YOUR GOAL:
Give back exactly the lines of the material below that start at the line containing "Task: estimate the r²SCAN+rVV10" and end at the line containing "Task: estimate the optB88-vdW//r²SCAN+rVV10", and no others.

DATA EXCERPTS:

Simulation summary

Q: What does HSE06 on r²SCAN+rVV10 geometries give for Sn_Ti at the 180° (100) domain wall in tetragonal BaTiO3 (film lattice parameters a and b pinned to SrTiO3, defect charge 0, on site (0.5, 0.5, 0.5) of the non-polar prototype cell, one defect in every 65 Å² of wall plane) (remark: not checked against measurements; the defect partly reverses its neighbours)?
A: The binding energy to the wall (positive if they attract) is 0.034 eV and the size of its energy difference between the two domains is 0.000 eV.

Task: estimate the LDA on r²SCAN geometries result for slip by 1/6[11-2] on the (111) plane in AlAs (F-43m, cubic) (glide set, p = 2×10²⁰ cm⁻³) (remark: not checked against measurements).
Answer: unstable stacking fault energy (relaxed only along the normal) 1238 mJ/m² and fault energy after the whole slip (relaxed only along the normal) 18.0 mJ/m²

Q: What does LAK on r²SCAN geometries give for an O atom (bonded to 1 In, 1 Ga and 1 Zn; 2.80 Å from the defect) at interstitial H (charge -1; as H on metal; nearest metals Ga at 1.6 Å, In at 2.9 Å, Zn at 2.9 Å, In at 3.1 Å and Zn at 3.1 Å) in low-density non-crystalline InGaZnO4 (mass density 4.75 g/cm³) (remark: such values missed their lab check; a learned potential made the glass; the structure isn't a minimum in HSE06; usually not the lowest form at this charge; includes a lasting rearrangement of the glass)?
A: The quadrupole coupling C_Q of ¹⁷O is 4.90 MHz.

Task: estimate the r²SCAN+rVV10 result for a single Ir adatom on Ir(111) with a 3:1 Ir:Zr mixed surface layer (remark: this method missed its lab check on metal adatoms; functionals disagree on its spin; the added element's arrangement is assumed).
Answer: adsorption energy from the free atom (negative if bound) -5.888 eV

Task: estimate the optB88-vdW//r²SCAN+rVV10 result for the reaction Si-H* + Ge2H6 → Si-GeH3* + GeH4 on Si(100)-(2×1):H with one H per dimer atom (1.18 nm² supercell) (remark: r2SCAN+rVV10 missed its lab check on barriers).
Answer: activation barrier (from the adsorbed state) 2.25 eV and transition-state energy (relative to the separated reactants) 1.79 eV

EXERCISE ANSWER:
Task: estimate the r²SCAN+rVV10 result for a single Ir adatom on Ir(111) with a 3:1 Ir:Zr mixed surface layer (remark: this method missed its lab check on metal adatoms; functionals disagree on its spin; the added element's arrangement is assumed).
Answer: adsorption energy from the free atom (negative if bound) -5.888 eV

Task: estimate the optB88-vdW//r²SCAN+rVV10 result for the reaction Si-H* + Ge2H6 → Si-GeH3* + GeH4 on Si(100)-(2×1):H with one H per dimer atom (1.18 nm² supercell) (remark: r2SCAN+rVV10 missed its lab check on barriers).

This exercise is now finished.